WHAT IS REQUIRED:
Find "[ML-DFT-r2SCAN] amorphous Al0.52Ge0.28Mg0.2OxNy" and "[ML-r2SCAN+D3] amorphous Ge16S73Sb3Se8" in the records below. Copy the lines holding them and every line between, exactly, and no others.

DATA TO EXAMINE:
Segment Open
Values estimated by a neural network for real and hypothetical materials (not simulated directly).

[ML-r2SCAN+D3] amorphous Ga15Ge19S36Sb7Si23 (remark: a learned potential made the glass): form. energy = -0.26 eV atom⁻¹
[ML-r2SCAN+D3] amorphous Ga7Ge20Te73 (remark: a learned potential made the glass): form. energy = 0.01 eV atom⁻¹
[ML-r2SCAN+D3] amorphous Sb25As20Si14Se41 (remark: a learned potential made the glass): form. energy = -0.14 eV atom⁻¹
[ML-r2SCAN+D3] amorphous Se29Si11Te60 (remark: a learned potential made the glass): form. energy = -0.01 eV atom⁻¹
[ML-r2SCAN+D3] amorphous Ga22Sb12Te66 (remark: a learned potential made the glass): form. energy = -0.14 eV atom⁻¹
[ML-r2SCAN+D3] amorphous As40Ge14Te46 (remark: a learned potential made the glass): form. energy = 0.11 eV atom⁻¹
[ML-DFT-r2SCAN] amorphous As56Al44 oxide (remark: a learned potential made the glass): form. energy = -2.43 eV atom⁻¹
[ML-DFT-r2SCAN] amorphous Al46Si41Mg13 oxide (remark: a learned potential made the glass): form. energy = -3.00 eV atom⁻¹
[ML-DFT-r2SCAN] amorphous Si65Mg30Ti5 oxynitride with 35% N (remark: a learned potential made the glass): form. energy = -2.23 eV atom⁻¹
[ML-DFT-r2SCAN] amorphous Al70Sc30 oxide (remark: a learned potential made the glass): form. energy = -3.28 eV atom⁻¹
[ML-DFT-r2SCAN] amorphous Al2O3-La2O3-Ta2O5-SiO2 (22.7 mol% La2O3, 18.2 mol% SiO2 and 12.7 mol% Ta2O5, balance Al2O3) (remark: a learned potential made the glass): form. energy = -3.27 eV atom⁻¹
[ML-DFT-r2SCAN] amorphous Si75Sc25 oxide (remark: a learned potential made the glass): form. energy = -3.07 eV atom⁻¹
[ML-DFT-r2SCAN] amorphous Si0.58Sc0.22La0.2OxNy (N/(N+O) = 0.27) (remark: a learned potential made the glass): form. energy = -2.72 eV atom⁻¹
[ML-DFT-r2SCAN] amorphous Si43Mg29Al28 oxide (remark: a learned potential made the glass): form. energy = -2.98 eV atom⁻¹
[ML-r2SCAN+D3] amorphous Ga29Ge16Se55 (remark: a learned potential made the glass): form. energy = -0.44 eV atom⁻¹
[ML-DFT-r2SCAN] amorphous MgO-Sc2O3-Nb2O5-SiO2 (25.2 mol% Sc2O3, 10.9 mol% Nb2O5 and 5.4 mol% SiO2, balance MgO) (remark: a learned potential made the glass): form. energy = -3.10 eV atom⁻¹
[ML-r2SCAN+D3] amorphous As14S35Sb11Se40 (remark: a learned potential made the glass): form. energy = -0.03 eV atom⁻¹
[ML-DFT-r2SCAN] amorphous Ga0.85Sc0.15O1.5 (remark: a learned potential made the glass): form. energy = -2.43 eV atom⁻¹
[ML-DFT-r2SCAN] amorphous SiO2-Y2O3-Al2O3 (19 mol% Y2O3 and 11.8 mol% Al2O3, balance SiO2) (remark: a learned potential made the glass): form. energy = -3.21 eV atom⁻¹
[ML-DFT-r2SCAN] amorphous Al0.52Ge0.28Mg0.2OxNy (N/(N+O) = 0.4) (remark: a learned potential made the glass): form. energy = -2.05 eV atom⁻¹
[ML-DFT-r2SCAN] amorphous Y2O3-doped SiO2 (16.3 mol% Y2O3) (remark: a learned potential made the glass): form. energy = -3.15 eV atom⁻¹
[ML-r2SCAN+D3] amorphous Ge36Sb17S47 (remark: a learned potential made the glass): form. energy = -0.13 eV atom⁻¹
[ML-r2SCAN+D3] amorphous Ge16S73Sb3Se8 (remark: a learned potential made the glass): form. energy = -0.09 eV atom⁻¹
[ML-r2SCAN+D3] amorphous Ge11Sb56Te33 (remark: a learned potential made the glass): form. energy = 0.03 eV atom⁻¹
[ML-r2SCAN+D3] amorphous Ge22S25Te53 (remark: a learned potential made the glass): form. energy = -0.05 eV atom⁻¹
[ML-DFT-r2SCAN] amorphous SiO2-Ta2O5-Al2O3-Sc2O3 (13.1 mol% Ta2O5, 6.9 mol% Al2O3 and 5 mol% Sc2O3, balance SiO2) (remark: a learned potential made the glass): form. energy = -2.99 eV atom⁻¹
[ML-r2SCAN+D3] amorphous Se74Si26 (remark: a learned potential made the glass): form. energy = -0.30 eV atom⁻¹
[ML-r2SCAN+D3] amorphous Ge26Sb16Se28Te30 (remark: a learned potential made the glass): form. energy = -0.06 eV atom⁻¹
[ML-r2SCAN+D3] amorphous Ge23Sb13Se5Te59 (remark: a learned potential made the glass): form. energy = 0.03 eV atom⁻¹
[ML-DFT-r2SCAN] amorphous Si0.88Ta0.07Sc0.05OxNy (N/(N+O) = 0.38) (remark: a learned potential made the glass): form. energy = -2.13 eV atom⁻¹
[ML-r2SCAN+D3] amorphous Ga12Sb32Se56 (remark: a learned potential made the glass): form. energy = -0.30 eV atom⁻¹
[ML-DFT-r2SCAN] amorphous Si0.61Al0.29Y0.1OxNy (N/(N+O) = 0.05) (remark: a learned potential made the glass): form. energy = -2.93 eV atom⁻¹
Segment Closed
SOLUTION FOR THIS TASK:
[ML-DFT-r2SCAN] amorphous Al0.52Ge0.28Mg0.2OxNy (N/(N+O) = 0.4) (remark: a learned potential made the glass): form. energy = -2.05 eV atom⁻¹
[ML-DFT-r2SCAN] amorphous Y2O3-doped SiO2 (16.3 mol% Y2O3) (remark: a learned potential made the glass): form. energy = -3.15 eV atom⁻¹
[ML-r2SCAN+D3] amorphous Ge36Sb17S47 (remark: a learned potential made the glass): form. energy = -0.13 eV atom⁻¹
[ML-r2SCAN+D3] amorphous Ge16S73Sb3Se8 (remark: a learned potential made the glass): form. energy = -0.09 eV atom⁻¹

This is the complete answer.